> _Exercise brief_: What follows are records. Restate all of them word for word.

> _Entries shown_:
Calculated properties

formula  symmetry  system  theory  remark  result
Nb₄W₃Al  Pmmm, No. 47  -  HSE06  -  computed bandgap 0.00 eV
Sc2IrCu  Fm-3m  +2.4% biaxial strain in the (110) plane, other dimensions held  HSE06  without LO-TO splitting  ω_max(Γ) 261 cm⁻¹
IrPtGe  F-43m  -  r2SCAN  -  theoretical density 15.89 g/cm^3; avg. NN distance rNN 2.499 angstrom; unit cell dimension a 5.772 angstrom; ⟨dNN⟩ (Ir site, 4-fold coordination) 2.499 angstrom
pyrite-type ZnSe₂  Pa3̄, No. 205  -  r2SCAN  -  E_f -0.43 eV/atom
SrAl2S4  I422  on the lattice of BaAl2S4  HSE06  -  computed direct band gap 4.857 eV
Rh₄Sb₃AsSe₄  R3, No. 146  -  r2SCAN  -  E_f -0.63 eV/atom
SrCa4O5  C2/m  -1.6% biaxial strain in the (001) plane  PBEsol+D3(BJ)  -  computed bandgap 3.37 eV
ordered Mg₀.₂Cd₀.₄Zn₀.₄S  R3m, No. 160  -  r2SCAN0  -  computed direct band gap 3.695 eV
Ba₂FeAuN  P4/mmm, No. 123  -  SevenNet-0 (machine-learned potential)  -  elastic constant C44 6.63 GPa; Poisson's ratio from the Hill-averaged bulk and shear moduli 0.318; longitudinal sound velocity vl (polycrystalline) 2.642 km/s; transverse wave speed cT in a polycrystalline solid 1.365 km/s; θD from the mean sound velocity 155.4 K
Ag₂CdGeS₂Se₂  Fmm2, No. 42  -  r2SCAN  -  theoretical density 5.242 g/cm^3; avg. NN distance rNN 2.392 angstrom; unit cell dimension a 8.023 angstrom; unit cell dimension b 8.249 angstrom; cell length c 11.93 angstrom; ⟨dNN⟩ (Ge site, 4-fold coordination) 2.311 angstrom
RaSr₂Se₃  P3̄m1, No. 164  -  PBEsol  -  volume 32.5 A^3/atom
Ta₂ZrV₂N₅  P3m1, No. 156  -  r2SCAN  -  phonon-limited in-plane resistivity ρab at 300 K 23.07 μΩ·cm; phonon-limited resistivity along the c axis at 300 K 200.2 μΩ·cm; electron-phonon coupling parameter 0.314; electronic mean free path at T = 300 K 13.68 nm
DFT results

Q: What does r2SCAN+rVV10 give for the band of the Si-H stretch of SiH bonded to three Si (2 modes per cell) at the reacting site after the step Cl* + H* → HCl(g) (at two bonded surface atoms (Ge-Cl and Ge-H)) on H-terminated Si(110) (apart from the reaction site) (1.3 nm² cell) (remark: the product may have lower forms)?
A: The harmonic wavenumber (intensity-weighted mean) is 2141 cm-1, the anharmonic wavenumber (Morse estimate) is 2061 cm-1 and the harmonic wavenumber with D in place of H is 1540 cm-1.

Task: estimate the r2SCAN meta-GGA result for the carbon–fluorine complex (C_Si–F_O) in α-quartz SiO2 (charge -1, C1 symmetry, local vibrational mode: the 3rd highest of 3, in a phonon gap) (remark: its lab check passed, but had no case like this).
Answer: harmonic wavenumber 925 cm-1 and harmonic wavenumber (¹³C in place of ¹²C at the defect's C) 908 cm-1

> _Expected output_:
Calculated properties

formula  symmetry  system  theory  remark  result
Nb₄W₃Al  Pmmm, No. 47  -  HSE06  -  computed bandgap 0.00 eV
Sc2IrCu  Fm-3m  +2.4% biaxial strain in the (110) plane, other dimensions held  HSE06  without LO-TO splitting  ω_max(Γ) 261 cm⁻¹
IrPtGe  F-43m  -  r2SCAN  -  theoretical density 15.89 g/cm^3; avg. NN distance rNN 2.499 angstrom; unit cell dimension a 5.772 angstrom; ⟨dNN⟩ (Ir site, 4-fold coordination) 2.499 angstrom
pyrite-type ZnSe₂  Pa3̄, No. 205  -  r2SCAN  -  E_f -0.43 eV/atom
SrAl2S4  I422  on the lattice of BaAl2S4  HSE06  -  computed direct band gap 4.857 eV
Rh₄Sb₃AsSe₄  R3, No. 146  -  r2SCAN  -  E_f -0.63 eV/atom
SrCa4O5  C2/m  -1.6% biaxial strain in the (001) plane  PBEsol+D3(BJ)  -  computed bandgap 3.37 eV
ordered Mg₀.₂Cd₀.₄Zn₀.₄S  R3m, No. 160  -  r2SCAN0  -  computed direct band gap 3.695 eV
Ba₂FeAuN  P4/mmm, No. 123  -  SevenNet-0 (machine-learned potential)  -  elastic constant C44 6.63 GPa; Poisson's ratio from the Hill-averaged bulk and shear moduli 0.318; longitudinal sound velocity vl (polycrystalline) 2.642 km/s; transverse wave speed cT in a polycrystalline solid 1.365 km/s; θD from the mean sound velocity 155.4 K
Ag₂CdGeS₂Se₂  Fmm2, No. 42  -  r2SCAN  -  theoretical density 5.242 g/cm^3; avg. NN distance rNN 2.392 angstrom; unit cell dimension a 8.023 angstrom; unit cell dimension b 8.249 angstrom; cell length c 11.93 angstrom; ⟨dNN⟩ (Ge site, 4-fold coordination) 2.311 angstrom
RaSr₂Se₃  P3̄m1, No. 164  -  PBEsol  -  volume 32.5 A^3/atom
Ta₂ZrV₂N₅  P3m1, No. 156  -  r2SCAN  -  phonon-limited in-plane resistivity ρab at 300 K 23.07 μΩ·cm; phonon-limited resistivity along the c axis at 300 K 200.2 μΩ·cm; electron-phonon coupling parameter 0.314; electronic mean free path at T = 300 K 13.68 nm
DFT results

Q: What does r2SCAN+rVV10 give for the band of the Si-H stretch of SiH bonded to three Si (2 modes per cell) at the reacting site after the step Cl* + H* → HCl(g) (at two bonded surface atoms (Ge-Cl and Ge-H)) on H-terminated Si(110) (apart from the reaction site) (1.3 nm² cell) (remark: the product may have lower forms)?
A: The harmonic wavenumber (intensity-weighted mean) is 2141 cm-1, the anharmonic wavenumber (Morse estimate) is 2061 cm-1 and the harmonic wavenumber with D in place of H is 1540 cm-1.

Task: estimate the r2SCAN meta-GGA result for the carbon–fluorine complex (C_Si–F_O) in α-quartz SiO2 (charge -1, C1 symmetry, local vibrational mode: the 3rd highest of 3, in a phonon gap) (remark: its lab check passed, but had no case like this).
Answer: harmonic wavenumber 925 cm-1 and harmonic wavenumber (¹³C in place of ¹²C at the defect's C) 908 cm-1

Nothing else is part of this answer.